- [Task prompt]
Within the entries below, find the portion that opens with the line containing "HfZr3Sb2P2 & P3m1" and closes with the line containing "HfPd2Sn & - &". Retype that portion exactly and only.

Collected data
────────────────────
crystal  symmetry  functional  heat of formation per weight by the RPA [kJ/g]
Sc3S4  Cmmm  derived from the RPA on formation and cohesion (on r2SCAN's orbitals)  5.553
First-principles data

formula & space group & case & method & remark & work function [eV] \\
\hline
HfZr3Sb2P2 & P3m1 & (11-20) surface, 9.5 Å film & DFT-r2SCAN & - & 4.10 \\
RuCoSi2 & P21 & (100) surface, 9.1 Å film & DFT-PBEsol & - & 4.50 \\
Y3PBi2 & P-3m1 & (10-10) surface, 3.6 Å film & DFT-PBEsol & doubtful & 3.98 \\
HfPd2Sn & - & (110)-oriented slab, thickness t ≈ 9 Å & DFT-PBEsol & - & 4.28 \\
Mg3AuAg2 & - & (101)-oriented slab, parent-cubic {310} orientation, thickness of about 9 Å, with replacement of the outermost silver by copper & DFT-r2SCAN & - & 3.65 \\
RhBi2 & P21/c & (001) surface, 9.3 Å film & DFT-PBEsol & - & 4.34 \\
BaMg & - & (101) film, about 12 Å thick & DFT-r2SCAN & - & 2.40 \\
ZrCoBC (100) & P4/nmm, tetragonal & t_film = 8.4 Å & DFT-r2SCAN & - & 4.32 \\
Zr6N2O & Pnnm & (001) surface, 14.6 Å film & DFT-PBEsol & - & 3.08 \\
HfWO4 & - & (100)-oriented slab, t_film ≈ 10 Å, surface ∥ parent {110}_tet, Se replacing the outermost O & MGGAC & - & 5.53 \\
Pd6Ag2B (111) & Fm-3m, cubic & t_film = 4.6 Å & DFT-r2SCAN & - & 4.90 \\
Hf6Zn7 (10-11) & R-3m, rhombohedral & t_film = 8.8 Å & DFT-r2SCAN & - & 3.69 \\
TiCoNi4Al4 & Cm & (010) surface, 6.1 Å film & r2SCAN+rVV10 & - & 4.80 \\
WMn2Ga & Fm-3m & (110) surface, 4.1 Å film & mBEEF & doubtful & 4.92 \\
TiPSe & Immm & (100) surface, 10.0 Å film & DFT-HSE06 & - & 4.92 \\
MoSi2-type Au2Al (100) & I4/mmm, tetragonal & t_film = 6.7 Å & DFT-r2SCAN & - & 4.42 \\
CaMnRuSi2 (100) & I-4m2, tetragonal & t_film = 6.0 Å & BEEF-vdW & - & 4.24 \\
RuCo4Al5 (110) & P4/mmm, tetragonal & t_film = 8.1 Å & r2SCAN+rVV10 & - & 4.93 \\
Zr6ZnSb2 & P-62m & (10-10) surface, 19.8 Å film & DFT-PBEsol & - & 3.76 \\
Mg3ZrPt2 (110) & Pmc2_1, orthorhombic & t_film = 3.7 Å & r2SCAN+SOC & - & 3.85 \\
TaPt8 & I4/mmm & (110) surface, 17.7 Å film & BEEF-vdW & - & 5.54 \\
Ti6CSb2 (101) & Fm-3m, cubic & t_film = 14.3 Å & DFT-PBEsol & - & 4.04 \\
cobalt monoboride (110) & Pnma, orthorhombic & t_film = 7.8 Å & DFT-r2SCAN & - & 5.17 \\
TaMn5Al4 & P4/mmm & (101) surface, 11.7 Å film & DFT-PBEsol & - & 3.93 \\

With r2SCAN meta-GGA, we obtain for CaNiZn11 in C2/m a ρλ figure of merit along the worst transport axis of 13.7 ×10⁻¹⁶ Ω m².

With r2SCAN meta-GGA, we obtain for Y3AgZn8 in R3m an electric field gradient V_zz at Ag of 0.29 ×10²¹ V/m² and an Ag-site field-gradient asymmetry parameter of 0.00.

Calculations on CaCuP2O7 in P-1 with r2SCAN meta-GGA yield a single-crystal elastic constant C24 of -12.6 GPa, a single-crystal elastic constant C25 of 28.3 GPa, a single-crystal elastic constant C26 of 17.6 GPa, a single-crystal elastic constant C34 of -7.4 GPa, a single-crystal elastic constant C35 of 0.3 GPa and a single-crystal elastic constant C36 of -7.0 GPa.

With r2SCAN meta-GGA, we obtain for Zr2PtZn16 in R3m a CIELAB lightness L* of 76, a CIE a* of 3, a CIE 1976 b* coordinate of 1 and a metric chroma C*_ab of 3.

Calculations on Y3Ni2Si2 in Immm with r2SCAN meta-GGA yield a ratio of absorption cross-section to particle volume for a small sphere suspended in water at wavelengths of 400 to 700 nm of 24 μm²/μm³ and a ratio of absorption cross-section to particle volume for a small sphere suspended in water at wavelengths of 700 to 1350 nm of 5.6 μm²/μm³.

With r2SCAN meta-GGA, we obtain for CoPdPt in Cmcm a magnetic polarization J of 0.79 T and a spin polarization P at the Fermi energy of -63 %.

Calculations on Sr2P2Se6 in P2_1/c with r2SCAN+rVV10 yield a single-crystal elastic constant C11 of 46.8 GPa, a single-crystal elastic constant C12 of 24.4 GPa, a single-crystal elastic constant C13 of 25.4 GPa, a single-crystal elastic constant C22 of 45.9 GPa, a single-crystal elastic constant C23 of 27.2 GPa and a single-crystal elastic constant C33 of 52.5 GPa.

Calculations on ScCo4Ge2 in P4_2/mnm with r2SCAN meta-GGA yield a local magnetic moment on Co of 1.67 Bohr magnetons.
────────────────────
- [Result of this task]
HfZr3Sb2P2 & P3m1 & (11-20) surface, 9.5 Å film & DFT-r2SCAN & - & 4.10 \\
RuCoSi2 & P21 & (100) surface, 9.1 Å film & DFT-PBEsol & - & 4.50 \\
Y3PBi2 & P-3m1 & (10-10) surface, 3.6 Å film & DFT-PBEsol & doubtful & 3.98 \\
HfPd2Sn & - & (110)-oriented slab, thickness t ≈ 9 Å & DFT-PBEsol & - & 4.28 \\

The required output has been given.